Assignment
Output the records exactly, with no line skipped.

(Stored items)

= = = =

Calculated properties

formula & space group & case & method & remark & result \\
\hline
IGZO & P2/m & F interstitial next to an Al atom occupying a Ga lattice site, ordered cation distribution, stable (not metastable) configuration for each charge state & DD-r2SCAN & not checked against measurements & lowest diagonal component of the elastic dipole tensor in its principal axes, for charge state -1 and a Fermi level at the valence band edge (positive if it swells the crystal) -2.0 eV; intermediate principal value of the elastic dipole tensor (positive = expansive) for charge state -1, Fermi level at the VBM 6.8 eV; maximum principal elastic dipole, charge -1, E$_{F}$ − E$_{VBM}$ = 0 (positive for expansion) 12.3 eV \\
amorphous In-Ga-Zn-O (In:Ga:Zn = 1:2:1) & - & O atom (bonded to 1 Ga and 2 Zn; 3.89 Å from the defect) at interstitial H (charge -1; as a hydroxyl; nearest metals Ga at 2.3 Å, Zn at 2.3 Å, In at 2.6 Å, Ga at 2.8 Å and Ga at 3.0 Å) & r²SCAN & such values missed their lab check; a learned potential made the glass; it may ionize in a larger cell; metals trap two of the electrons, and in HSE06 such forms are almost never as stable as charge +1 & ¹⁷O NMR quadrupolar coupling parameter C_Q 5.32 MHz; η (EFG) 0.65 \\
a single W adatom on bare GaAs(110) & - & including any reaction with the surface & rev-vdW-DF2 & the same calculation in r2SCAN+rVV10 missed its lab check; it reacts with the surface, and a lower structure may well be missing & binding energy relative to the free atom (positive = bound) 4.66 eV \\
a-HfO$_{2}$ with an OH site density of 6.7 sites/nm² & - & reaction [C6H6N]* + HfI4 → I* + [C6H6N]HfI3 at a full inhibitor layer of aniline (bound by aniline + OH* → C6H6N* + H2O; 4.2 per nm²), less one molecule per cell,, 1.19 nm² supercell & HSE06-D3(BJ)//r2SCAN+rVV10 & not checked against measurements; in the adsorbed product the ligand only bridges to the surface; one patch of a glass that a learned potential made & ΔE$_{r}$ for forming the adsorbed products from the non-interacting reactants -0.48 eV \\
CF$_{4}$(a) → CF$_{3}$(a) + F(a) on the Rh(211) facet & - & - & optB88-vdW//rev-vdW-DF2 & the same calculation in rev-vdW-DF2 missed its lab check & activation barrier relative to the adsorbed reactant 1.53 eV; E$_{a}$,app (from the gas-phase reactant) 1.27 eV \\
gamma-VH2 & Fm-3m & - & r2SCAN+rVV10//rev-vdW-DF2 & not checked against measurements & E$_{f}$ -0.3 eV per atom \\
[Ba(C$_{2}$H$_{3}$O$_{2}$)(H$_{2}$O)$_{7}$]⁺(aq) & - & dodecahedral, singlet, ligand bound by 1 carboxyl O; ligand, in any protonation state: acetate & ωB97M-V/SMD//B3LYP-D4 with 12 explicit outer waters & - & net IAO charge on the outer-sphere waters 0.16 e \\
α-cristobalite SiO2(101) with 4.9 single silanols per nm² & - & surface O atom (bonded to Si, and to Hf of the adsorbate; 0.4 Å below the adsorbate-free surface's top heavy atom) beside the adsorbed product of the step Hf-O-H* + GaMe3 → Hf-O-GaMe2* + CH4 (earlier: HfCl4 binds at O-H and loses Cl as HCl, then H2O replaces the grafted group's Cl with OH, releasing HCl (three times)), coverage 0.61 per nm² & r2SCAN+rVV10 & the product may have lower forms & O–Si bond length 1.61 Å; O–Hf bond length to the adsorbate 1.94 Å \\
the first transition state in the aqueous cleavage of the Si-O bond of Si(OH)2-O in the ring Si(OH)2O(Si(OH)2O)3 (a cluster model of SiO2) by H3PO4 & - & 3 further explicit waters, etchant at 1 mol/L, associative path; at this point: Si-O forms & B3LYP-D4/C-PCM & - & Si(central)–O(leaving) bond length 1.642 Å; imaginary frequency magnitude 115 1/cm; incipient Si–O bond length 2.208 Å; entering group–reaction centre–leaving group angle 85 deg \\
AlCl3* on Al-terminated θ-CuAl2(001) & - & - & detailed balance with unit sticking on RPBE//rev-vdW-DF2 & the same calculation in rev-vdW-DF2 missed its lab check on binding energies & log10 of the rate constant for desorption in s⁻¹ at 200 °C 5.0; log10 of the rate constant for desorption in s⁻¹ at 300 °C 6.9; log10 of the rate constant for desorption in s⁻¹ at 400 °C 8.2 \\
the aqueous cleavage of the Si-H bond of Si(SiH3)(NH2)(OH)-H (a cluster model of silicon with nitrogen) by HF2⁻ & - & 3 further explicit waters, etchant at 1 mol/L, associative path & r2SCAN-D4/SMD//B3LYP-D4 & this method missed its lab check & Gibbs free energy of the product complex relative to the separated reactants at 25 °C -109.0 kJ mol⁻¹ \\
cuprous oxide & Pn$\bar{3}$m & Zn atom occupying a Cu lattice site, lowest formation energy configuration for each q & HSEsol & not checked against measurements & relaxation volume at charge +1, Fermi level at the top of the valence band 2.8 Å³; relaxation volume (charge state +1, electron reservoir at the CBM) 6.5 Å³; strain derivative of the defect formation energy, dE_f/dε, for biaxial tension in the (001) plane, q = +1, E$_{F}$ at the VBM -6 meV/%; dE_f/dε for uniaxial stress ∥ [110] (ε > 0 in tension, q = +1, E$_{F}$ = E$_{VBM}$, min. over orientations) -8 meV/%; max ∂E$_{form}$/∂ε for [110] uniaxial stress, tension positive, maximum taken over orientations, charge state q = +1, ε$_{F}$ = VBM 5 meV/% \\
F transfer to the surface (SiClF* → SiCl* + F*) on the Si-terminated C54-TiSi$_{2}$(111) slab with a preadsorbed Si adlayer of 17.6 atoms nm⁻² & - & surface cell area 1.36 nm² & rev-vdW-DF2 & this method missed its lab check on clean surfaces' barriers; the surface itself rearranges; the layer rearranges into a lower form than its reference; an adsorbed state may be short-lived; the layer has a lower arrangement that the search missed; the search may have missed a lower arrangement of the layer & transition-state energy relative to the separately adsorbed products 0.84 eV \\
gaseous AsH(tBu) & - & name: (tert-butyl)hydridoarsenic & ωB97X-D3(BJ) & - & zero-point energy 3.514 eV \\
sphalerite-type AlN with Sc occupying 41.7% of the cation sublattice & - & fully relaxed, single Al$_{28}$Sc$_{20}$N$_{48}$ SQS & LDA & - & lattice constant a 4.534 Å \\
4H-SiC(0001), with one OH on each top Si atom & - & C atom (in C3H9Si; bonded to 3 H and Si; one of 3 alike) of the adsorbed product of the step O-H* + SiMe3(NMe2) → O-SiMe3* + HNMe2, coverage 1.02 per nm² & HSE06 ΔSCF on r2SCAN+rVV10 geometries & its lab check passed, but had no case like this; an idealized termination; the product may have lower forms & C 1s BE (vs. E$_{vac}$ of the adsorbate-free surface, one-point calibration to experiment) 288.96 eV; C 1s relative binding energy (substrate line set to zero) 1.11 eV \\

= = = =

Solution
Calculated properties

formula & space group & case & method & remark & result \\
\hline
IGZO & P2/m & F interstitial next to an Al atom occupying a Ga lattice site, ordered cation distribution, stable (not metastable) configuration for each charge state & DD-r2SCAN & not checked against measurements & lowest diagonal component of the elastic dipole tensor in its principal axes, for charge state -1 and a Fermi level at the valence band edge (positive if it swells the crystal) -2.0 eV; intermediate principal value of the elastic dipole tensor (positive = expansive) for charge state -1, Fermi level at the VBM 6.8 eV; maximum principal elastic dipole, charge -1, E$_{F}$ − E$_{VBM}$ = 0 (positive for expansion) 12.3 eV \\
amorphous In-Ga-Zn-O (In:Ga:Zn = 1:2:1) & - & O atom (bonded to 1 Ga and 2 Zn; 3.89 Å from the defect) at interstitial H (charge -1; as a hydroxyl; nearest metals Ga at 2.3 Å, Zn at 2.3 Å, In at 2.6 Å, Ga at 2.8 Å and Ga at 3.0 Å) & r²SCAN & such values missed their lab check; a learned potential made the glass; it may ionize in a larger cell; metals trap two of the electrons, and in HSE06 such forms are almost never as stable as charge +1 & ¹⁷O NMR quadrupolar coupling parameter C_Q 5.32 MHz; η (EFG) 0.65 \\
a single W adatom on bare GaAs(110) & - & including any reaction with the surface & rev-vdW-DF2 & the same calculation in r2SCAN+rVV10 missed its lab check; it reacts with the surface, and a lower structure may well be missing & binding energy relative to the free atom (positive = bound) 4.66 eV \\
a-HfO$_{2}$ with an OH site density of 6.7 sites/nm² & - & reaction [C6H6N]* + HfI4 → I* + [C6H6N]HfI3 at a full inhibitor layer of aniline (bound by aniline + OH* → C6H6N* + H2O; 4.2 per nm²), less one molecule per cell,, 1.19 nm² supercell & HSE06-D3(BJ)//r2SCAN+rVV10 & not checked against measurements; in the adsorbed product the ligand only bridges to the surface; one patch of a glass that a learned potential made & ΔE$_{r}$ for forming the adsorbed products from the non-interacting reactants -0.48 eV \\
CF$_{4}$(a) → CF$_{3}$(a) + F(a) on the Rh(211) facet & - & - & optB88-vdW//rev-vdW-DF2 & the same calculation in rev-vdW-DF2 missed its lab check & activation barrier relative to the adsorbed reactant 1.53 eV; E$_{a}$,app (from the gas-phase reactant) 1.27 eV \\
gamma-VH2 & Fm-3m & - & r2SCAN+rVV10//rev-vdW-DF2 & not checked against measurements & E$_{f}$ -0.3 eV per atom \\
[Ba(C$_{2}$H$_{3}$O$_{2}$)(H$_{2}$O)$_{7}$]⁺(aq) & - & dodecahedral, singlet, ligand bound by 1 carboxyl O; ligand, in any protonation state: acetate & ωB97M-V/SMD//B3LYP-D4 with 12 explicit outer waters & - & net IAO charge on the outer-sphere waters 0.16 e \\
α-cristobalite SiO2(101) with 4.9 single silanols per nm² & - & surface O atom (bonded to Si, and to Hf of the adsorbate; 0.4 Å below the adsorbate-free surface's top heavy atom) beside the adsorbed product of the step Hf-O-H* + GaMe3 → Hf-O-GaMe2* + CH4 (earlier: HfCl4 binds at O-H and loses Cl as HCl, then H2O replaces the grafted group's Cl with OH, releasing HCl (three times)), coverage 0.61 per nm² & r2SCAN+rVV10 & the product may have lower forms & O–Si bond length 1.61 Å; O–Hf bond length to the adsorbate 1.94 Å \\
the first transition state in the aqueous cleavage of the Si-O bond of Si(OH)2-O in the ring Si(OH)2O(Si(OH)2O)3 (a cluster model of SiO2) by H3PO4 & - & 3 further explicit waters, etchant at 1 mol/L, associative path; at this point: Si-O forms & B3LYP-D4/C-PCM & - & Si(central)–O(leaving) bond length 1.642 Å; imaginary frequency magnitude 115 1/cm; incipient Si–O bond length 2.208 Å; entering group–reaction centre–leaving group angle 85 deg \\
AlCl3* on Al-terminated θ-CuAl2(001) & - & - & detailed balance with unit sticking on RPBE//rev-vdW-DF2 & the same calculation in rev-vdW-DF2 missed its lab check on binding energies & log10 of the rate constant for desorption in s⁻¹ at 200 °C 5.0; log10 of the rate constant for desorption in s⁻¹ at 300 °C 6.9; log10 of the rate constant for desorption in s⁻¹ at 400 °C 8.2 \\
the aqueous cleavage of the Si-H bond of Si(SiH3)(NH2)(OH)-H (a cluster model of silicon with nitrogen) by HF2⁻ & - & 3 further explicit waters, etchant at 1 mol/L, associative path & r2SCAN-D4/SMD//B3LYP-D4 & this method missed its lab check & Gibbs free energy of the product complex relative to the separated reactants at 25 °C -109.0 kJ mol⁻¹ \\
cuprous oxide & Pn$\bar{3}$m & Zn atom occupying a Cu lattice site, lowest formation energy configuration for each q & HSEsol & not checked against measurements & relaxation volume at charge +1, Fermi level at the top of the valence band 2.8 Å³; relaxation volume (charge state +1, electron reservoir at the CBM) 6.5 Å³; strain derivative of the defect formation energy, dE_f/dε, for biaxial tension in the (001) plane, q = +1, E$_{F}$ at the VBM -6 meV/%; dE_f/dε for uniaxial stress ∥ [110] (ε > 0 in tension, q = +1, E$_{F}$ = E$_{VBM}$, min. over orientations) -8 meV/%; max ∂E$_{form}$/∂ε for [110] uniaxial stress, tension positive, maximum taken over orientations, charge state q = +1, ε$_{F}$ = VBM 5 meV/% \\
F transfer to the surface (SiClF* → SiCl* + F*) on the Si-terminated C54-TiSi$_{2}$(111) slab with a preadsorbed Si adlayer of 17.6 atoms nm⁻² & - & surface cell area 1.36 nm² & rev-vdW-DF2 & this method missed its lab check on clean surfaces' barriers; the surface itself rearranges; the layer rearranges into a lower form than its reference; an adsorbed state may be short-lived; the layer has a lower arrangement that the search missed; the search may have missed a lower arrangement of the layer & transition-state energy relative to the separately adsorbed products 0.84 eV \\
gaseous AsH(tBu) & - & name: (tert-butyl)hydridoarsenic & ωB97X-D3(BJ) & - & zero-point energy 3.514 eV \\
sphalerite-type AlN with Sc occupying 41.7% of the cation sublattice & - & fully relaxed, single Al$_{28}$Sc$_{20}$N$_{48}$ SQS & LDA & - & lattice constant a 4.534 Å \\
4H-SiC(0001), with one OH on each top Si atom & - & C atom (in C3H9Si; bonded to 3 H and Si; one of 3 alike) of the adsorbed product of the step O-H* + SiMe3(NMe2) → O-SiMe3* + HNMe2, coverage 1.02 per nm² & HSE06 ΔSCF on r2SCAN+rVV10 geometries & its lab check passed, but had no case like this; an idealized termination; the product may have lower forms & C 1s BE (vs. E$_{vac}$ of the adsorbate-free surface, one-point calibration to experiment) 288.96 eV; C 1s relative binding energy (substrate line set to zero) 1.11 eV \\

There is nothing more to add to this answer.